• _ASSIGNMENT_: The material below contains a line with "an ML model of the" and a line with "## Ta<sub>6</sub>GaSb in Pm-3, #200". Copy exactly those two lines and all lines between them.

====== RECORDS

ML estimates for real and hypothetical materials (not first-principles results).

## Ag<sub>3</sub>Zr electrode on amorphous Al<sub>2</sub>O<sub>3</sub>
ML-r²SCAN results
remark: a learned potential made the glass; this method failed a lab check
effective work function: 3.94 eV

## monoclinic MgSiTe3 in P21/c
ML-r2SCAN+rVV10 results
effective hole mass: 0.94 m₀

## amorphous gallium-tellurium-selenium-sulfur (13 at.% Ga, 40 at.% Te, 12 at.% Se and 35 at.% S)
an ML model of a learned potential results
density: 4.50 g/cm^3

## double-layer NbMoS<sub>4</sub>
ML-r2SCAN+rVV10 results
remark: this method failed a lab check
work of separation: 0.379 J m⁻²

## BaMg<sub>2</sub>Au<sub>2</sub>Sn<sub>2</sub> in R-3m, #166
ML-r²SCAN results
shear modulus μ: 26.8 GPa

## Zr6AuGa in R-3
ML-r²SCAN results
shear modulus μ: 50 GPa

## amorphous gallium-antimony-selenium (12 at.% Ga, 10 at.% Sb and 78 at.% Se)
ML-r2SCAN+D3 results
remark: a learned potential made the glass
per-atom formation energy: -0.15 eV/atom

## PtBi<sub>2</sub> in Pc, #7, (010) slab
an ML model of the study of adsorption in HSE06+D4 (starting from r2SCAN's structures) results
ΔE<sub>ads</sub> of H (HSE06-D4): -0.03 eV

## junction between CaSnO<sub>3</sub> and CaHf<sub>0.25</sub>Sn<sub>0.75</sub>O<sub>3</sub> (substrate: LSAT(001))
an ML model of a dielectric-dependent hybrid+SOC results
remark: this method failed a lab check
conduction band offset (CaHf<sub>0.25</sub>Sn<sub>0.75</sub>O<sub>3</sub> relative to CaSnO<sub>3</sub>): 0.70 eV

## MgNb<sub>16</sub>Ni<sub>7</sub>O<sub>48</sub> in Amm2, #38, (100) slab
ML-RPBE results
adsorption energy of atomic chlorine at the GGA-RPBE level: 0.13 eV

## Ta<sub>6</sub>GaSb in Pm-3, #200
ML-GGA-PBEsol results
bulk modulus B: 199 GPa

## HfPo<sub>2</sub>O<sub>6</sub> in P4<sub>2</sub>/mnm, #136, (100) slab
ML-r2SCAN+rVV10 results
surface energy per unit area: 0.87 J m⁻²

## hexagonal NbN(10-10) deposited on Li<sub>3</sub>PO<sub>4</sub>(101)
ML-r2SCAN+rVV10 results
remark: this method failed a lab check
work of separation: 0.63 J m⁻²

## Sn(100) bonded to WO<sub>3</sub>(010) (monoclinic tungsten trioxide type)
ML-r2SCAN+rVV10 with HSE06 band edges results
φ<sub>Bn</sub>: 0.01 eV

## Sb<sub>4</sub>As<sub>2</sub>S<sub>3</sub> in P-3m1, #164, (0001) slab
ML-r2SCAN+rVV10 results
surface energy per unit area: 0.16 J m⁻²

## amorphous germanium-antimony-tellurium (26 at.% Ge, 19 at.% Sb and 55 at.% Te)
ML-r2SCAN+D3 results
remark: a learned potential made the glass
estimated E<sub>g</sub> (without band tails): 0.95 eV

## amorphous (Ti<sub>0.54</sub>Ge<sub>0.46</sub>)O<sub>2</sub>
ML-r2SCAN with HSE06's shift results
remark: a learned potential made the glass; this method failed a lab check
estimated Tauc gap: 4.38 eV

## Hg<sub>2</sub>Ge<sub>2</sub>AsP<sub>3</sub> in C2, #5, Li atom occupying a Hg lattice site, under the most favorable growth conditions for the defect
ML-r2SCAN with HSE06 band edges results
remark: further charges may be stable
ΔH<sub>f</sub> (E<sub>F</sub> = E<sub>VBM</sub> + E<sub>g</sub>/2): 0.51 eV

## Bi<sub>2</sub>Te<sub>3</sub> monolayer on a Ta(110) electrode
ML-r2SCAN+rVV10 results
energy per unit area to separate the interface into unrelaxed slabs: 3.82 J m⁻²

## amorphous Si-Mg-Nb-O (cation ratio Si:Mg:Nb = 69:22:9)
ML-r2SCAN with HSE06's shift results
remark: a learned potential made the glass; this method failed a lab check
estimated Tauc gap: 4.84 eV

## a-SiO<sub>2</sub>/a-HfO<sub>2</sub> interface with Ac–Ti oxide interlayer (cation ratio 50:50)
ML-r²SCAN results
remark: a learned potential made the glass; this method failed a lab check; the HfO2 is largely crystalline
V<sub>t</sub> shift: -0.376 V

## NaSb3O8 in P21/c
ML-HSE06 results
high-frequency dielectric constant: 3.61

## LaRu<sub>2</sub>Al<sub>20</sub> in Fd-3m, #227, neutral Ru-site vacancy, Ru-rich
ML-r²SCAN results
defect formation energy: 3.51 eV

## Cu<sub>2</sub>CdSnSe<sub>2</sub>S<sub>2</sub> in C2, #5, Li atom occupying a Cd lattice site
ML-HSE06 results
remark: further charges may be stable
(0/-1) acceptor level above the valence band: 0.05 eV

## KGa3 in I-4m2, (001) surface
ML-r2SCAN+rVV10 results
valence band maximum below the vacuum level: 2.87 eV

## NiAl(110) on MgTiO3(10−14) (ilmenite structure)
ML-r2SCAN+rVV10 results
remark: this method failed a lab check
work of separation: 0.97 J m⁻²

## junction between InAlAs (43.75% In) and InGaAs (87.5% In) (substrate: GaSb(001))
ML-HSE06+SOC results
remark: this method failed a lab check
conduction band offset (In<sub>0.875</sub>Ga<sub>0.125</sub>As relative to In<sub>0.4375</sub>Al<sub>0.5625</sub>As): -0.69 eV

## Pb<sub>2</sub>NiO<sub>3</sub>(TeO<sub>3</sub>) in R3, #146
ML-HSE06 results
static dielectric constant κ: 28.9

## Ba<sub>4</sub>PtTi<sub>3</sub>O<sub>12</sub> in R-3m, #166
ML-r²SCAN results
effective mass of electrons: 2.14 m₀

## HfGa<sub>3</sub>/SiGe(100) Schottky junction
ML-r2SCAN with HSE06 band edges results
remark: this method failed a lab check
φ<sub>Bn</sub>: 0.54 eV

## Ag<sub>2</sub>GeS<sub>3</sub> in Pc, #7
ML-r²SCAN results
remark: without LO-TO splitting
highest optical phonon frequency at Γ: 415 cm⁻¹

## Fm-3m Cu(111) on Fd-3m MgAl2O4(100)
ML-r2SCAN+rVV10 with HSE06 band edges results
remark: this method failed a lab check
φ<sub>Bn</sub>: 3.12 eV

============
====== RECORDS

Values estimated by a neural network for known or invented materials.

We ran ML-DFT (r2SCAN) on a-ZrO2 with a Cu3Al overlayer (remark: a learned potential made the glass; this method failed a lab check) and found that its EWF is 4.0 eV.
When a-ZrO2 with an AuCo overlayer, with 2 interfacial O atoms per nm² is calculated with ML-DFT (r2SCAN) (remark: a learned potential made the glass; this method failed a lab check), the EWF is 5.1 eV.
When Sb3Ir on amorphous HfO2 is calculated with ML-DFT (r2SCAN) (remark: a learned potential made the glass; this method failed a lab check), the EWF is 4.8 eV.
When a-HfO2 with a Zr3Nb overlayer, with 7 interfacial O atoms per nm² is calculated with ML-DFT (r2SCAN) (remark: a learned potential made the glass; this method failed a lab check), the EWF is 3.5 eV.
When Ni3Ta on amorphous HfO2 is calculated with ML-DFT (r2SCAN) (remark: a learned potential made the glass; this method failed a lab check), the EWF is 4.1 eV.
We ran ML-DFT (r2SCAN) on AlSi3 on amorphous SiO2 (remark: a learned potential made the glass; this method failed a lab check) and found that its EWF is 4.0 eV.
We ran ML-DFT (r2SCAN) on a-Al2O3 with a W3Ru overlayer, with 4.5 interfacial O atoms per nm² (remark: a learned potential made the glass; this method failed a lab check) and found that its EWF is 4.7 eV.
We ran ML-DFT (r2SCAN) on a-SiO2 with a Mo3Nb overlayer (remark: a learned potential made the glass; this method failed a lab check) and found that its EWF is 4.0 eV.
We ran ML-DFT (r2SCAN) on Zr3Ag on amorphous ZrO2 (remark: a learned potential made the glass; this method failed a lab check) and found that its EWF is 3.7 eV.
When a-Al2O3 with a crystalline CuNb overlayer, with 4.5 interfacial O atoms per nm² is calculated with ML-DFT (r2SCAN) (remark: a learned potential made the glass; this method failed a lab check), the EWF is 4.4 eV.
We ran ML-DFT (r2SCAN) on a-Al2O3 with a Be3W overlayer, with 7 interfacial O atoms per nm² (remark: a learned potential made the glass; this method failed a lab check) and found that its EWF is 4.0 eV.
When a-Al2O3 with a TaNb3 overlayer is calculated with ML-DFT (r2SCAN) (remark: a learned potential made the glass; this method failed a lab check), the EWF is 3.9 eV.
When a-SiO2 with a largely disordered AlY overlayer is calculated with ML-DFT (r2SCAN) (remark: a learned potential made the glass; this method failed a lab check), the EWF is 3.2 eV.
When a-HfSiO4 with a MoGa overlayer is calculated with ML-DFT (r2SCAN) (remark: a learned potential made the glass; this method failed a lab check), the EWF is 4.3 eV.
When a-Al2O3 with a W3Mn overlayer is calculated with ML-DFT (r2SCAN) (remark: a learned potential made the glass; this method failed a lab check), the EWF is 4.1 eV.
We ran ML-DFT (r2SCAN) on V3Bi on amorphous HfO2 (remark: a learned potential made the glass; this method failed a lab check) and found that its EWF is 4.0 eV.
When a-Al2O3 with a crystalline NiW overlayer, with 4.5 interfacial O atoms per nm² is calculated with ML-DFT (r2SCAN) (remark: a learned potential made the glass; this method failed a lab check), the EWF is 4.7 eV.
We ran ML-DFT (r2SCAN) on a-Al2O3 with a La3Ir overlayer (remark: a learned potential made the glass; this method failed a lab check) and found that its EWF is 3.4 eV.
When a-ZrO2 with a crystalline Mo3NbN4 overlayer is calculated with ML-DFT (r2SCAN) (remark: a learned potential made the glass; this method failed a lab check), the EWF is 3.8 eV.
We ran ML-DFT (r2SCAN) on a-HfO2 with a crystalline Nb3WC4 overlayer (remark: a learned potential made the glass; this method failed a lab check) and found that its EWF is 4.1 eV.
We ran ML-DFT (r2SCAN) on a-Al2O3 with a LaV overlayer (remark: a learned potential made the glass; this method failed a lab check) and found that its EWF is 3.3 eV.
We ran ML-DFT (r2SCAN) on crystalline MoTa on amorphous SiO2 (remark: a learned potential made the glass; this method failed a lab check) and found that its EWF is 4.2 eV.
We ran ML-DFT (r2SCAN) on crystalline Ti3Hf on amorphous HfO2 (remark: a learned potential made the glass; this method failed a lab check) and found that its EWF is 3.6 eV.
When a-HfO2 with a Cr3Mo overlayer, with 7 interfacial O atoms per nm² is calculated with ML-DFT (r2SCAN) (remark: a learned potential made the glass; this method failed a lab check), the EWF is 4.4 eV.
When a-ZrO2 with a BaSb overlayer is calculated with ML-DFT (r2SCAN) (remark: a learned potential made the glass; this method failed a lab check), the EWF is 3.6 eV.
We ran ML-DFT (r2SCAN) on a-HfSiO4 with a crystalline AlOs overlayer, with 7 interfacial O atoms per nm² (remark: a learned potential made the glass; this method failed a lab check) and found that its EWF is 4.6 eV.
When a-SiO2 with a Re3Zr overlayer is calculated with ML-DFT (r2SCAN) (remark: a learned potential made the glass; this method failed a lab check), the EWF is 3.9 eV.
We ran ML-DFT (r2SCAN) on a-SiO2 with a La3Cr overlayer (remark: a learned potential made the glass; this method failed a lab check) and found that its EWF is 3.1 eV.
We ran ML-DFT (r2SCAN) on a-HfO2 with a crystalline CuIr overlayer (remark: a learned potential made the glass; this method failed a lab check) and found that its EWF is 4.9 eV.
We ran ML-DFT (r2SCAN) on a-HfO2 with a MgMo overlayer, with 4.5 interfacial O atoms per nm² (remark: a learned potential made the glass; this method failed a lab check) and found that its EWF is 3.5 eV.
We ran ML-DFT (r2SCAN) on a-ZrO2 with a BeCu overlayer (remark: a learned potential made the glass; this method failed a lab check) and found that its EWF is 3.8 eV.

============

• _ANSWER SPACE_:
an ML model of the study of adsorption in HSE06+D4 (starting from r2SCAN's structures) results
ΔE<sub>ads</sub> of H (HSE06-D4): -0.03 eV

## junction between CaSnO<sub>3</sub> and CaHf<sub>0.25</sub>Sn<sub>0.75</sub>O<sub>3</sub> (substrate: LSAT(001))
an ML model of a dielectric-dependent hybrid+SOC results
remark: this method failed a lab check
conduction band offset (CaHf<sub>0.25</sub>Sn<sub>0.75</sub>O<sub>3</sub> relative to CaSnO<sub>3</sub>): 0.70 eV

## MgNb<sub>16</sub>Ni<sub>7</sub>O<sub>48</sub> in Amm2, #38, (100) slab
ML-RPBE results
adsorption energy of atomic chlorine at the GGA-RPBE level: 0.13 eV

## Ta<sub>6</sub>GaSb in Pm-3, #200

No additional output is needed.